### Exercise
Locate the line bearing "At the r²SCAN+SOC level, Ti3MoSi4" in the material below, then reproduce it and each following line up to and including the line bearing "At the r2SCAN level, a neutral".
Data records START
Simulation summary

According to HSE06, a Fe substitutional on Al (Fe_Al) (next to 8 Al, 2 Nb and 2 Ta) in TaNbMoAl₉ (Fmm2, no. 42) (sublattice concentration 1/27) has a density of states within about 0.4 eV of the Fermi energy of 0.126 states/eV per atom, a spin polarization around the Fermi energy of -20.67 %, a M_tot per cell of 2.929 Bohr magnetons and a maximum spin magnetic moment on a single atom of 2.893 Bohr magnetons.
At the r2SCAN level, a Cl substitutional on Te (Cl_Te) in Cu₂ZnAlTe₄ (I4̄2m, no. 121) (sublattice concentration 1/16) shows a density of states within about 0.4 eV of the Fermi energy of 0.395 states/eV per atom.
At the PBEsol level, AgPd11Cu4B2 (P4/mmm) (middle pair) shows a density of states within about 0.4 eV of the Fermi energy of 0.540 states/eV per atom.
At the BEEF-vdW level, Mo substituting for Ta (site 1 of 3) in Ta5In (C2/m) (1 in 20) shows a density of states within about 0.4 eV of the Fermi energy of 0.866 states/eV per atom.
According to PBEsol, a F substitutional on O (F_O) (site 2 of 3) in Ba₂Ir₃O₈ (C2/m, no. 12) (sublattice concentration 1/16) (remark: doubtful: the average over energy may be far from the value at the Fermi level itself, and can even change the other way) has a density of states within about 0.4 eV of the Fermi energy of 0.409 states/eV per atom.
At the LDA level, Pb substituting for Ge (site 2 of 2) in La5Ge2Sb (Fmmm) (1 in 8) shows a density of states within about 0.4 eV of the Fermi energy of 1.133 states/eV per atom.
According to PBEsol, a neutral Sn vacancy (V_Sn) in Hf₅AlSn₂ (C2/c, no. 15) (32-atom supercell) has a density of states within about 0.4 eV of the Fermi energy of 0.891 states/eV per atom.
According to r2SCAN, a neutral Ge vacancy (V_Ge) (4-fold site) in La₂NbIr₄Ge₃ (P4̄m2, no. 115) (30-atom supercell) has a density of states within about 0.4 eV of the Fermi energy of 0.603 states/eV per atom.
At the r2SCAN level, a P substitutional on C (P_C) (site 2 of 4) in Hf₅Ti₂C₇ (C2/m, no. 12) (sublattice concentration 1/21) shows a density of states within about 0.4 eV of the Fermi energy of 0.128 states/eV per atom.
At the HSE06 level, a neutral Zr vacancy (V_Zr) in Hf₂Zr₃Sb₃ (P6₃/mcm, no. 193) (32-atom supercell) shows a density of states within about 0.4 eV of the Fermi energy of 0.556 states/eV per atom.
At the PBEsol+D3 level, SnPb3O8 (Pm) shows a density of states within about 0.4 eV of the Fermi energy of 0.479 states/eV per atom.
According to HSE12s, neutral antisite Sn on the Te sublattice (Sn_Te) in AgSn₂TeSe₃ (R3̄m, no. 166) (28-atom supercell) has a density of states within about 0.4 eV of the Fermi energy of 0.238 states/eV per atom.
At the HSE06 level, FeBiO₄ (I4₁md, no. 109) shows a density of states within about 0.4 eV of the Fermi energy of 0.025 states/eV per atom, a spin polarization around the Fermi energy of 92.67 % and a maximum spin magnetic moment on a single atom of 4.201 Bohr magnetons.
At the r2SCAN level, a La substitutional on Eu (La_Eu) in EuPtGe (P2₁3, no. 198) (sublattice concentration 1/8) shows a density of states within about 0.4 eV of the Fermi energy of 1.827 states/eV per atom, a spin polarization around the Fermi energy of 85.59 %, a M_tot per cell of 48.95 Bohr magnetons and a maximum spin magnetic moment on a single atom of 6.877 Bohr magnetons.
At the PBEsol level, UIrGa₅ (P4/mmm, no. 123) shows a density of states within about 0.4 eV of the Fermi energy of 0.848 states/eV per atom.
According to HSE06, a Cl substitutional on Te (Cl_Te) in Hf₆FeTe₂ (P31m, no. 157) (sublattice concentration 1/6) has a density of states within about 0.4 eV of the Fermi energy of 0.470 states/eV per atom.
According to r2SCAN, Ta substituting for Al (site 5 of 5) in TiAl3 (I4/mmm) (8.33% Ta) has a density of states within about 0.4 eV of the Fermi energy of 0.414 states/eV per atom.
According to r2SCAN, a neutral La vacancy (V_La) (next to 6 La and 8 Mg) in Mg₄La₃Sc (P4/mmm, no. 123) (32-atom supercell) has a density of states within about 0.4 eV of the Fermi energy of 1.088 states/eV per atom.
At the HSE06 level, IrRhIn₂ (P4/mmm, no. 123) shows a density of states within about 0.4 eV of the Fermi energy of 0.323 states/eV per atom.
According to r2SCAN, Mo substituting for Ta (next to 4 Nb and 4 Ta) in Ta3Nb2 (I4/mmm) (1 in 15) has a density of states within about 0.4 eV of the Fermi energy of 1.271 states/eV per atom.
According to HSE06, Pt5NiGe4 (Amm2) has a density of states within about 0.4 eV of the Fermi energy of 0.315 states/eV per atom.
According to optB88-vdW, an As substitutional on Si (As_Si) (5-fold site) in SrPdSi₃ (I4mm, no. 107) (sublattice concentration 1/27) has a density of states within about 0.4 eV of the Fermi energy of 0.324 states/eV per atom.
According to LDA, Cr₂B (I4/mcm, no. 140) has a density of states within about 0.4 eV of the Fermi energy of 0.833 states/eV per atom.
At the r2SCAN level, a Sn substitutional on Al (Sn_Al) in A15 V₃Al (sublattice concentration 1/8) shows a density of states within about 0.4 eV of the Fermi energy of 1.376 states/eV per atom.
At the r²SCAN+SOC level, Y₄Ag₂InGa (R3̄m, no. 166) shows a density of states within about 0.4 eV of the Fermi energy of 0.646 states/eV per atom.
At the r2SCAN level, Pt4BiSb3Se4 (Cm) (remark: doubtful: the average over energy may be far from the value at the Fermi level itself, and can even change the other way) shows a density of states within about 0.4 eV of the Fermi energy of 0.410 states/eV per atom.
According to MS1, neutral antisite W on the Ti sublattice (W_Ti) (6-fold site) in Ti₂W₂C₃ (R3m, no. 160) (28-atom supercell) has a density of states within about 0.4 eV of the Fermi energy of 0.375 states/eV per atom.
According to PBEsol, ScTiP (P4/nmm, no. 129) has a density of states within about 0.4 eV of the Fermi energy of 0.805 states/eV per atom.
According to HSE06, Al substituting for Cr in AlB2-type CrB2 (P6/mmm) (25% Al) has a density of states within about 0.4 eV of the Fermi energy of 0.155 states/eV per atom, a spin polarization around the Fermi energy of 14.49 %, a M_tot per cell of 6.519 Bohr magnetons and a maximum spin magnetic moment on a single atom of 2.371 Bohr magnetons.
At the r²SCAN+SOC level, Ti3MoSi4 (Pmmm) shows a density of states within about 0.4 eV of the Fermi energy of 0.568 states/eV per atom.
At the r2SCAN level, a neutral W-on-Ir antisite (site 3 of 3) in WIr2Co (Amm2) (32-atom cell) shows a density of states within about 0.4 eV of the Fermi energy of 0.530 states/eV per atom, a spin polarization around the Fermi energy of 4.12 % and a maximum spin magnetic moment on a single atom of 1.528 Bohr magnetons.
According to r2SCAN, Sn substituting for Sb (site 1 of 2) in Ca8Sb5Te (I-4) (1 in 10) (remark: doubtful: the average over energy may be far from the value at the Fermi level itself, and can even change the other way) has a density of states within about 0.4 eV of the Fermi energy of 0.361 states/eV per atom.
Data records END
### Result of the task
At the r²SCAN+SOC level, Ti3MoSi4 (Pmmm) shows a density of states within about 0.4 eV of the Fermi energy of 0.568 states/eV per atom.
At the r2SCAN level, a neutral W-on-Ir antisite (site 3 of 3) in WIr2Co (Amm2) (32-atom cell) shows a density of states within about 0.4 eV of the Fermi energy of 0.530 states/eV per atom, a spin polarization around the Fermi energy of 4.12 % and a maximum spin magnetic moment on a single atom of 1.528 Bohr magnetons.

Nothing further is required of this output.